■ **Task**
When you find the word "channel" in a line of the entries, please copy the whole line.

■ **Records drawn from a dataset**
DFT results

compound & space group & theory & result \\
\hline
CH$_{14}$CoN$_{11}$O$_7$ & I4$_1$md & r2SCAN+rVV10 & DOS effective mass m$_d$* of the conduction band 29 m0; 300 K effective density of conduction-band states N$_C$ 3.9e+21 cm⁻³; energy offset of the second conduction band from the first 0.00 eV; effective hole mass 14 m0; hole DOS effective mass 13 m0; effective valence band density of states (300 K) 1.2e+21 cm⁻³ \\
TlUCl6 & C2/m & r2SCAN+rVV10 & DOS effective mass m$_d$* of the conduction band 13 m0; 300 K effective density of conduction-band states N$_C$ 1.2e+21 cm⁻³; splitting between the lowest CB and the next like-spin CB 0.00 eV; hole DOS effective mass 27 m0; effective valence band density of states (300 K) 3.6e+21 cm⁻³; VB1–VB2 splitting in the spin channel of the VBM 0.71 eV \\
Mg$_3$P$_2$ & P4$_2$/nmc & DFT (r2SCAN) & DOS effective mass m$_d$* of the conduction band 0.34 m0; 300 K effective density of conduction-band states N$_C$ 4.9e+18 cm⁻³; energy offset of the second conduction band from the first 0.14 eV; effective hole mass 1.2 m0; hole DOS effective mass 3.9 m0; effective valence band density of states (300 K) 2e+20 cm⁻³ \\
Sr2CeTcO6 & P21/c & DFT (r2SCAN) & DOS effective mass m$_d$* of the conduction band 45 m0; 300 K effective density of conduction-band states N$_C$ 7.6e+21 cm⁻³; splitting between the lowest CB and the next like-spin CB 0.02 eV; effective hole mass 2.1 m0; hole DOS effective mass 3.6 m0; effective valence band density of states (300 K) 1.7e+20 cm⁻³ \\
C$_5$H$_{11}$NO$_2$S & C2/c & r2SCAN+rVV10 & DOS effective mass m$_d$* of the conduction band 1.8 m0; 300 K effective density of conduction-band states N$_C$ 6.2e+19 cm⁻³; energy offset of the second conduction band from the first 0.15 eV; effective hole mass 5.0 m0; hole DOS effective mass 5.7 m0; effective valence band density of states (300 K) 3.4e+20 cm⁻³ \\
maricite-type NaMnPO$_4$ & - & r2SCAN+U & DOS effective mass m$_d$* of the conduction band 0.49 m0; 300 K effective density of conduction-band states N$_C$ 8.7e+18 cm⁻³; splitting between the lowest CB and the next like-spin CB 0.88 eV; effective hole mass 5.2 m0; hole DOS effective mass 4.4 m0; effective valence band density of states (300 K) 2.4e+20 cm⁻³ \\
FePO4 & P-1 & r2SCAN+U & DOS effective mass m$_d$* of the conduction band 18 m0; 300 K effective density of conduction-band states N$_C$ 1.9e+21 cm⁻³; splitting between the lowest CB and the next like-spin CB 0.00 eV; effective hole mass 6.0 m0; hole DOS effective mass 9.3 m0; effective valence band density of states (300 K) 7.1e+20 cm⁻³ \\
Cs2HfCl4F2 & C2/m & r2SCAN+rVV10 & DOS effective mass m$_d$* of the conduction band 6.0 m0; 300 K effective density of conduction-band states N$_C$ 3.7e+20 cm⁻³; energy offset of the second conduction band from the first 0.93 eV; effective hole mass 3.1 m0; hole DOS effective mass 6.8 m0; effective valence band density of states (300 K) 4.4e+20 cm⁻³ \\
ZrVAt$_6$ & P$\bar{3}$1m & r2SCAN+rVV10 & DOS effective mass m$_d$* of the conduction band 1.5 m0; 300 K effective density of conduction-band states N$_C$ 4.8e+19 cm⁻³; splitting between the lowest CB and the next like-spin CB 0.20 eV; effective hole mass 8.8 m0; hole DOS effective mass 13 m0; effective valence band density of states (300 K) 1.1e+21 cm⁻³ \\
TiRb2I4F2 & C2/m, monoclinic & r2SCAN+rVV10 & DOS effective mass m$_d$* of the conduction band 5.1 m0; 300 K effective density of conduction-band states N$_C$ 2.9e+20 cm⁻³; energy offset of the second conduction band from the first 0.77 eV; effective hole mass 1.2 m0; hole DOS effective mass 2.9 m0; effective valence band density of states (300 K) 1.2e+20 cm⁻³ \\
Li$_4$PtGeO$_6$ & C2 & DFT (r2SCAN) & DOS effective mass m$_d$* of the conduction band 6.1 m0; 300 K effective density of conduction-band states N$_C$ 3.8e+20 cm⁻³; energy offset of the second conduction band from the first 0.18 eV; effective hole mass 3.1 m0; hole DOS effective mass 3.2 m0; effective valence band density of states (300 K) 1.4e+20 cm⁻³ \\
KSrVO$_4$ & P2$_1$2$_1$2$_1$ & DFT (r2SCAN) & DOS effective mass m$_d$* of the conduction band 17 m0; 300 K effective density of conduction-band states N$_C$ 1.8e+21 cm⁻³; energy offset of the second conduction band from the first 0.00 eV; effective hole mass 3.1 m0; hole DOS effective mass 4.1 m0; effective valence band density of states (300 K) 2.1e+20 cm⁻³ \\
MgSn(SO$_4$)$_2$ & C2/m & DFT (r2SCAN) & DOS effective mass m$_d$* of the conduction band 2.5 m0; 300 K effective density of conduction-band states N$_C$ 9.8e+19 cm⁻³; energy offset of the second conduction band from the first 0.68 eV; effective hole mass 2.2 m0; hole DOS effective mass 3.8 m0; effective valence band density of states (300 K) 1.9e+20 cm⁻³ \\
Ba2Co3F10 & C2/m & r2SCAN+U & DOS effective mass m$_d$* of the conduction band 26 m0; 300 K effective density of conduction-band states N$_C$ 3.4e+21 cm⁻³; splitting between the lowest CB and the next like-spin CB 0.01 eV; hole DOS effective mass 14 m0; effective valence band density of states (300 K) 1.4e+21 cm⁻³; VB1–VB2 splitting in the spin channel of the VBM 0.07 eV \\
Ca$_3$Ta$_4$O$_{12}$F$_2$ & R$\bar{3}$m & DFT (r2SCAN) & DOS effective mass m$_d$* of the conduction band 1.4 m0; 300 K effective density of conduction-band states N$_C$ 4e+19 cm⁻³; energy offset of the second conduction band from the first 0.00 eV; effective hole mass 2.8 m0; hole DOS effective mass 8.6 m0; effective valence band density of states (300 K) 6.3e+20 cm⁻³ \\
C12H16CoN2O8 & Imm2 & r2SCAN+rVV10 & DOS effective mass m$_d$* of the conduction band 13 m0; 300 K effective density of conduction-band states N$_C$ 1.2e+21 cm⁻³; splitting between the lowest CB and the next like-spin CB 0.00 eV; hole DOS effective mass 25 m0; effective valence band density of states (300 K) 3.1e+21 cm⁻³; VB1–VB2 splitting in the spin channel of the VBM 0.03 eV \\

■ **The completed task**
TlUCl6 & C2/m & r2SCAN+rVV10 & DOS effective mass m$_d$* of the conduction band 13 m0; 300 K effective density of conduction-band states N$_C$ 1.2e+21 cm⁻³; splitting between the lowest CB and the next like-spin CB 0.00 eV; hole DOS effective mass 27 m0; effective valence band density of states (300 K) 3.6e+21 cm⁻³; VB1–VB2 splitting in the spin channel of the VBM 0.71 eV \\
Ba2Co3F10 & C2/m & r2SCAN+U & DOS effective mass m$_d$* of the conduction band 26 m0; 300 K effective density of conduction-band states N$_C$ 3.4e+21 cm⁻³; splitting between the lowest CB and the next like-spin CB 0.01 eV; hole DOS effective mass 14 m0; effective valence band density of states (300 K) 1.4e+21 cm⁻³; VB1–VB2 splitting in the spin channel of the VBM 0.07 eV \\
C12H16CoN2O8 & Imm2 & r2SCAN+rVV10 & DOS effective mass m$_d$* of the conduction band 13 m0; 300 K effective density of conduction-band states N$_C$ 1.2e+21 cm⁻³; splitting between the lowest CB and the next like-spin CB 0.00 eV; hole DOS effective mass 25 m0; effective valence band density of states (300 K) 3.1e+21 cm⁻³; VB1–VB2 splitting in the spin channel of the VBM 0.03 eV \\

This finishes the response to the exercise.